*WHAT IS NEEDED*
Print the complete set of entries exactly.

[Collected data entries]
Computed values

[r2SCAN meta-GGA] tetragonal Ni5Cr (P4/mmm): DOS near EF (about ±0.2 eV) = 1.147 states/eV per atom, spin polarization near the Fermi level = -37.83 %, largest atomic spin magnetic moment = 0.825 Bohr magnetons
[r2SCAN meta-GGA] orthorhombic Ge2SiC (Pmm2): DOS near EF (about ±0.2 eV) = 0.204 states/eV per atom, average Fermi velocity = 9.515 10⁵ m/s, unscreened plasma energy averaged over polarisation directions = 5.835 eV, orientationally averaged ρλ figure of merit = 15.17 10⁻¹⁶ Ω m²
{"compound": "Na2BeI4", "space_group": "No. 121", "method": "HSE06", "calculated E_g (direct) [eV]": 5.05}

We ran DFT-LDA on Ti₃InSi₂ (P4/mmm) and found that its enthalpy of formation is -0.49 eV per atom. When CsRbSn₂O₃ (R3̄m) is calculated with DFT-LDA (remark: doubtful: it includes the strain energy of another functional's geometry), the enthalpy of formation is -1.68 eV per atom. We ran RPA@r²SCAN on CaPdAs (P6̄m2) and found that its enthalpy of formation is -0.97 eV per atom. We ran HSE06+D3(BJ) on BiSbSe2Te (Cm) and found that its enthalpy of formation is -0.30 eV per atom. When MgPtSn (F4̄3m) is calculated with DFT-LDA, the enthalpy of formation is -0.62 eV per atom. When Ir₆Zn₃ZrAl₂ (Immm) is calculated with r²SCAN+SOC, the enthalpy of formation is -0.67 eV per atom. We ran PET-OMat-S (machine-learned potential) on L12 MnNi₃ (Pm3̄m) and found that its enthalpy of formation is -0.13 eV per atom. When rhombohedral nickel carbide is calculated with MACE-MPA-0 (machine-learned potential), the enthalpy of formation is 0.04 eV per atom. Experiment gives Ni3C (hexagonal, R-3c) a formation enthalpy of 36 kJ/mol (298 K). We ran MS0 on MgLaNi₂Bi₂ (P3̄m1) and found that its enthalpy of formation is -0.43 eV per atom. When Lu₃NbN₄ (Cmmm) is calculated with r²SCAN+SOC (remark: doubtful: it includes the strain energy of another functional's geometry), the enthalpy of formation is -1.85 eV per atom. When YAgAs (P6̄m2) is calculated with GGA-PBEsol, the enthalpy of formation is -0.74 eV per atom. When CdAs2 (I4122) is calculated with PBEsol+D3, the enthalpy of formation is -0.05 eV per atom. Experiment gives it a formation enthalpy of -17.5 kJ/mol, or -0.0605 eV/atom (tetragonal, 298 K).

*ANSWER TO THE EXERCISE*
Computed values

[r2SCAN meta-GGA] tetragonal Ni5Cr (P4/mmm): DOS near EF (about ±0.2 eV) = 1.147 states/eV per atom, spin polarization near the Fermi level = -37.83 %, largest atomic spin magnetic moment = 0.825 Bohr magnetons
[r2SCAN meta-GGA] orthorhombic Ge2SiC (Pmm2): DOS near EF (about ±0.2 eV) = 0.204 states/eV per atom, average Fermi velocity = 9.515 10⁵ m/s, unscreened plasma energy averaged over polarisation directions = 5.835 eV, orientationally averaged ρλ figure of merit = 15.17 10⁻¹⁶ Ω m²
{"compound": "Na2BeI4", "space_group": "No. 121", "method": "HSE06", "calculated E_g (direct) [eV]": 5.05}

We ran DFT-LDA on Ti₃InSi₂ (P4/mmm) and found that its enthalpy of formation is -0.49 eV per atom. When CsRbSn₂O₃ (R3̄m) is calculated with DFT-LDA (remark: doubtful: it includes the strain energy of another functional's geometry), the enthalpy of formation is -1.68 eV per atom. We ran RPA@r²SCAN on CaPdAs (P6̄m2) and found that its enthalpy of formation is -0.97 eV per atom. We ran HSE06+D3(BJ) on BiSbSe2Te (Cm) and found that its enthalpy of formation is -0.30 eV per atom. When MgPtSn (F4̄3m) is calculated with DFT-LDA, the enthalpy of formation is -0.62 eV per atom. When Ir₆Zn₃ZrAl₂ (Immm) is calculated with r²SCAN+SOC, the enthalpy of formation is -0.67 eV per atom. We ran PET-OMat-S (machine-learned potential) on L12 MnNi₃ (Pm3̄m) and found that its enthalpy of formation is -0.13 eV per atom. When rhombohedral nickel carbide is calculated with MACE-MPA-0 (machine-learned potential), the enthalpy of formation is 0.04 eV per atom. Experiment gives Ni3C (hexagonal, R-3c) a formation enthalpy of 36 kJ/mol (298 K). We ran MS0 on MgLaNi₂Bi₂ (P3̄m1) and found that its enthalpy of formation is -0.43 eV per atom. When Lu₃NbN₄ (Cmmm) is calculated with r²SCAN+SOC (remark: doubtful: it includes the strain energy of another functional's geometry), the enthalpy of formation is -1.85 eV per atom. When YAgAs (P6̄m2) is calculated with GGA-PBEsol, the enthalpy of formation is -0.74 eV per atom. When CdAs2 (I4122) is calculated with PBEsol+D3, the enthalpy of formation is -0.05 eV per atom. Experiment gives it a formation enthalpy of -17.5 kJ/mol, or -0.0605 eV/atom (tetragonal, 298 K).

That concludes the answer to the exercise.